◆ Task objective ◆
Using the data below, output the first line and every line after it up to and including the line containing "face 5.78 eV", exactly as written and with nothing added.

◆ Material shown ◆
Calculated properties

Compound	Symmetry	System	measured	Method	Remark	Result
Pt<sub>5</sub>Ga<sub>3</sub>	#65	(221) facet	-	RPBE	-	adsorption energy of O by RPBE 0.99 eV; adsorption energy of CO by RPBE -1.27 eV; adsorption energy of O less that of CO by RPBE 2.26 eV
LuBiO<sub>4</sub>	#125	(111) facet	-	HSE06, as a correction to r2SCAN+rVV10	a learned potential puts a cut that couldn't be used 0.12 J/m² lower	ionisation energy by HSE06 8.18 eV; electron affinity by HSE06 at the most stable face 5.78 eV
Rh<sub>6</sub>ZnAl<sub>5</sub>	#71	(001) facet	-	r2SCAN	-	adsorption energy of whole H2O in r2SCAN -0.39 eV
KGaTe<sub>2</sub>	#15	-	-	r2SCAN+rVV10	-	density 4.31 g/cm³; energy above competing phases 15 meV/atom; cohesive energy 3.06 eV/atom
Ir<sub>6</sub>BeGa<sub>4</sub>Al	#99	(100) facet	-	LDA	-	surface energy 1.93 J/m2
Ru<sub>3</sub>IrGaGe<sub>3</sub>	#146	(11-20) facet	-	r2SCAN	-	surface energy 1.80 J/m2
half-Heusler ScAuPb	-	(111) facet	-	r2SCAN	may be polar	surface energy 1.14 J/m2
Hf<sub>4</sub>PdAu	#123	-	-	r2SCAN	-	density 14.23 g/cm³; energy above competing phases 2 meV/atom; cohesive energy 5.98 eV/atom; states at Fermi level 0.63 per eV per atom
ZrOsB	#189	-	-	r2SCAN	-	shear modulus 166 GPa; Young's modulus 411 GPa
YBiO	#129	(100) facet	-	r2SCAN	-	surface energy 0.50 J/m2
Sr<sub>3</sub>Ca<sub>2</sub>As<sub>3</sub>	#193	-	-	r2SCAN+rVV10	-	density 4.07 g/cm³; energy above competing phases 21 meV/atom; cohesive energy 3.71 eV/atom; states at Fermi level 0.01 per eV per atom
Na<sub>15</sub>W<sub>4</sub>O<sub>20</sub>	#2	-	-	r2SCANh	the magnetic order is undecided	largest atomic moment 0.72 μB; magnetisation 0.02 T; lead of parallel spins over the best other order 0.0 meV per magnetic atom
Ta<sub>9</sub>W<sub>6</sub>TlIn<sub>2</sub>	#63	-	-	r2SCAN	-	density 15.51 g/cm³; energy above competing phases 29 meV/atom; cohesive energy 7.06 eV/atom; states at Fermi level 0.76 per eV per atom
Ag3Ta4Se9	P3m1	-	-	a learned potential, on a structure that the potential relaxed and DFT didn't	-	volume by a learned potential, on a structure that it relaxed and DFT didn't 24.24 Å³ per atom; formation energy by a learned potential, on a structure that it relaxed and DFT didn't -0.589 eV per atom; energy above rivals by a learned potential, on a structure that it relaxed and DFT didn't 148 meV per atom
Al<sub>2</sub>(CN<sub>2</sub>)<sub>3</sub>	#167	-	-	r2SCAN	-	net magnetic moment 0.00 μB/atom
lithium perrhenate	#2	-	-	HSE06	-	calculated band gap 5.74 eV
Ni<sub>3</sub>Cd<sub>2</sub>Sn	#42	-	-	r2SCAN	-	density 8.81 g/cm³; energy above competing phases 70 meV/atom; cohesive energy 3.26 eV/atom; states at Fermi level 0.46 per eV per atom
Cs<sub>3</sub>NaPt<sub>2</sub>Te<sub>6</sub>	#12	-	-	HSE06	-	calculated band gap 0.94 eV
Ca<sub>3</sub>SnGe<sub>2</sub>(BO<sub>3</sub>)<sub>6</sub>	#2	-	-	r2SCAN	-	net magnetic moment 0.00 μB/atom
CaRh<sub>3</sub>Ga<sub>2</sub>	#191	(11-20) facet	-	r2SCAN	-	surface energy 1.62 J/m2
Pd<sub>2</sub>TlPb<sub>3</sub>	#42	-	-	r2SCAN	-	bulk modulus 71 GPa
TiV<sub>2</sub>Tc<sub>2</sub>Co	#164	-	-	r2SCAN	-	calculated band gap 0.00 eV
niobium disulfide	#190	-	NbS2 (phase not stated): cohesive energy 5.68 eV per atom; NbS2 (rhombohedral, R3m): density 4.4 g/cm³ (298 K)	r2SCAN+rVV10	-	density 4.24 g/cm³; energy above competing phases 16 meV/atom; cohesive energy 5.52 eV/atom; states at Fermi level 0.52 per eV per atom
ZrSn<sub>3</sub>O<sub>8</sub>	#31	-	-	r2SCAN	-	density 6.48 g/cm³; energy above competing phases 18 meV/atom; cohesive energy 5.50 eV/atom
Mn<sub>2</sub>Sc<sub>3</sub>AlO<sub>8</sub>	#212	-	-	r2SCAN+U, with HSE06's ε∞	-	highest vibration at Γ, with the longitudinal shift 715 cm⁻¹
Hg<sub>2</sub>Cd	#194	-	-	r2SCAN+rVV10	-	density 12.35 g/cm³; cohesive energy 0.91 eV/atom; states at Fermi level 0.336 per eV per atom
Ti<sub>2</sub>InC	#166	-	Ti2InC (P63/mmc): density 6.2 g/cm³ (theoretical density from lattice parameters)	r2SCAN	-	density 6.14 g/cm³; energy above competing phases 28 meV/atom; cohesive energy 5.60 eV/atom; states at Fermi level 0.32 per eV per atom
Si<sub>3</sub>AsN<sub>3</sub>	#186	-	-	DD-RSH-CAM	-	calculated band gap by DD-RSH-CAM 3.39 eV
Ti<sub>4</sub>ZnAl<sub>11</sub>	#99	-	-	r2SCAN	-	shear modulus 91 GPa; Young's modulus 217 GPa
Ag<sub>2</sub>Al<sub>2</sub>Te<sub>3</sub>S	#5	Be replacing Al	-	derived from HSE06 and from a hydrogen-like model (on r2SCAN+rVV10's band mass)	-	distance of the dopant's acceptor level from the nearer band edge 0.07 eV
As<sub>2</sub>TeS<sub>2</sub>	#14	-	-	r2SCAN+rVV10	-	volume 25.9 Å³/atom
K<sub>3</sub>Na<sub>2</sub>Au<sub>3</sub>Hf<sub>4</sub>O<sub>12</sub>	#12	-	-	the study of doping limits (r2SCAN, against HSE06's band edges)	-	n-type doping limit below the conduction-band bottom 3.82 eV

{"compound": "CsCl-type CsH", "space_group": "Pm-3m", "system": "strained +0.75% in shear between [110] and [001]", "method": "r²SCAN", "direction-averaged hole mass m_h (harmonic mean) [m_e]": 0.534}
{"compound": "ordered Ge2.5Sn0.5N4", "space_group": "Pm", "method": "mBJ", "remark": "doubtful", "direction-averaged hole mass m_h (harmonic mean) [m_e]": 4.275}
{"compound": "GeSi5", "space_group": "P3m1", "system": "(0001) biaxial strain, ε_∥ = +2%, ε_⊥ = 0", "method": "GGA-PBE", "direction-averaged hole mass m_h (harmonic mean) [m_e]": 0.201, "mean in-plane stress σ_∥ (positive = tensile) [GPa]": 4.013}
{"compound": "Pb2ZrSnO6", "space_group": "Pmm2", "method": "GGA-PBEsol", "remark": "doubtful", "direction-averaged hole mass m_h (harmonic mean) [m_e]": 1.020}
{"compound": "Pb2BiNbO6", "space_group": "Amm2", "system": "(010) biaxial strain, ε_∥ = -3%, ε_⊥ = 0", "method": "optB86b-vdW", "direction-averaged hole mass m_h (harmonic mean) [m_e]": 0.654}
{"compound": "spinel Y2CdS4", "space_group": "Fd-3m", "system": "(001) biaxial strain, ε = +0.5%", "method": "r2SCAN+D3(BJ)", "direction-averaged hole mass m_h (harmonic mean) [m_e]": 0.659}
{"compound": "In2Ga3P4As", "space_group": "Imm2", "system": "+1.6% biaxial strain in the (010) plane, other dimensions held", "method": "revPBE", "direction-averaged hole mass m_h (harmonic mean) [m_e]": 0.128}
{"compound": "Pb2HfZrO6", "space_group": "Pmm2", "method": "GGA-PBEsol", "remark": "doubtful", "direction-averaged hole mass m_h (harmonic mean) [m_e]": 0.564}
{"compound": "GeBiSb3Te7", "space_group": "P3m1", "method": "rVV10", "remark": "doubtful: the gap is so narrow that the bands may be inverted", "direction-averaged hole mass m_h (harmonic mean) [m_e]": 0.059}
{"compound": "ordered Hf0.25Ti0.75O2", "space_group": "Immm", "system": "(001) biaxial strain, ε = +2.25%", "method": "GLLB-SC", "direction-averaged hole mass m_h (harmonic mean) [m_e]": 2.427}
{"compound": "Pb2TiSnO6", "space_group": "P4/mmm", "method": "PW91", "direction-averaged hole mass m_h (harmonic mean) [m_e]": 0.479}
{"compound": "Ag2TeO3", "space_group": "C2/m", "system": "-1% uniaxial strain along [100]", "method": "GGA-PBE", "remark": "doubtful", "direction-averaged hole mass m_h (harmonic mean) [m_e]": 1.304}
{"compound": "cubic BaTiO3", "space_group": "Pm-3m", "system": "+1% biaxial strain in the (001) plane", "method": "GGA-PBE", "remark": "doubtful", "direction-averaged hole mass m_h (harmonic mean) [m_e]": 1.203}
{"compound": "SnHfO3", "space_group": "R-3", "system": "(0001) biaxial strain, ε = -3%", "method": "DFT-LDA", "direction-averaged hole mass m_h (harmonic mean) [m_e]": 0.477, "strain-induced change in total energy [meV/atom]": 19.11, "mean in-plane stress σ_∥ (positive = tensile) [GPa]": -6.547}
{"compound": "Pb2TiHfO6", "space_group": "P4/mmm", "method": "GLLB-SC", "direction-averaged hole mass m_h (harmonic mean) [m_e]": 0.585}
{"compound": "HfGe2SiO8", "space_group": "Pmmm", "system": "[001] axis strained by +1.5%, remaining dimensions unchanged", "method": "GGA-PBEsol", "direction-averaged hole mass m_h (harmonic mean) [m_e]": 1.799, "axial stress under uniaxial loading (tensile positive) [GPa]": 7.290}
{"compound": "InGa4YN6", "space_group": "Cm", "method": "r²SCAN", "remark": "doubtful", "direction-averaged hole mass m_h (harmonic mean) [m_e]": 0.555}
{"compound": "Sr2ZrSnO6", "space_group": "I4/m", "system": "(110) biaxial strain, ε = +2%", "method": "PW91", "remark": "doubtful", "direction-averaged hole mass m_h (harmonic mean) [m_e]": 2.106}
{"compound": "Ga3LuO6", "space_group": "Cm", "method": "PBE+D3(BJ)", "remark": "doubtful", "direction-averaged hole mass m_h (harmonic mean) [m_e]": 0.905}
{"compound": "YGaN2", "space_group": "P3m1", "method": "GGA-PBE", "direction-averaged hole mass m_h (harmonic mean) [m_e]": 3.579}
{"compound": "AuAlSe2", "space_group": "P63/mmc", "method": "GGA-PBE", "direction-averaged hole mass m_h (harmonic mean) [m_e]": 0.515, "G_Hill [GPa]": 22.26, "VRH-averaged elastic modulus E [GPa]": 59.48, "elastic constant C11 [GPa]": 78.87, "elastic constant C12 [GPa]": 28.59}
{"compound": "LiH4CoO4", "space_group": "P-1", "method": "r2SCAN+rVV10", "direction-averaged hole mass m_h (harmonic mean) [m_e]": 5.077}
{"compound": "Cd6ZnSTe6", "space_group": "Cm", "system": "(100) biaxial strain, ε = -0.5%", "method": "GGA-PBE", "direction-averaged hole mass m_h (harmonic mean) [m_e]": 0.162}
{"compound": "W4S3Se5", "space_group": "P3m1", "system": "+2.25% uniaxial strain along [0001], other dimensions held", "method": "rev-vdW-DF2", "direction-averaged hole mass m_h (harmonic mean) [m_e]": 0.980, "strain-induced change in total energy [meV/atom]": 1.166, "axial stress under uniaxial loading (tensile positive) [GPa]": 0.929}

◆ Task result ◆
Calculated properties

Compound	Symmetry	System	measured	Method	Remark	Result
Pt<sub>5</sub>Ga<sub>3</sub>	#65	(221) facet	-	RPBE	-	adsorption energy of O by RPBE 0.99 eV; adsorption energy of CO by RPBE -1.27 eV; adsorption energy of O less that of CO by RPBE 2.26 eV
LuBiO<sub>4</sub>	#125	(111) facet	-	HSE06, as a correction to r2SCAN+rVV10	a learned potential puts a cut that couldn't be used 0.12 J/m² lower	ionisation energy by HSE06 8.18 eV; electron affinity by HSE06 at the most stable face 5.78 eV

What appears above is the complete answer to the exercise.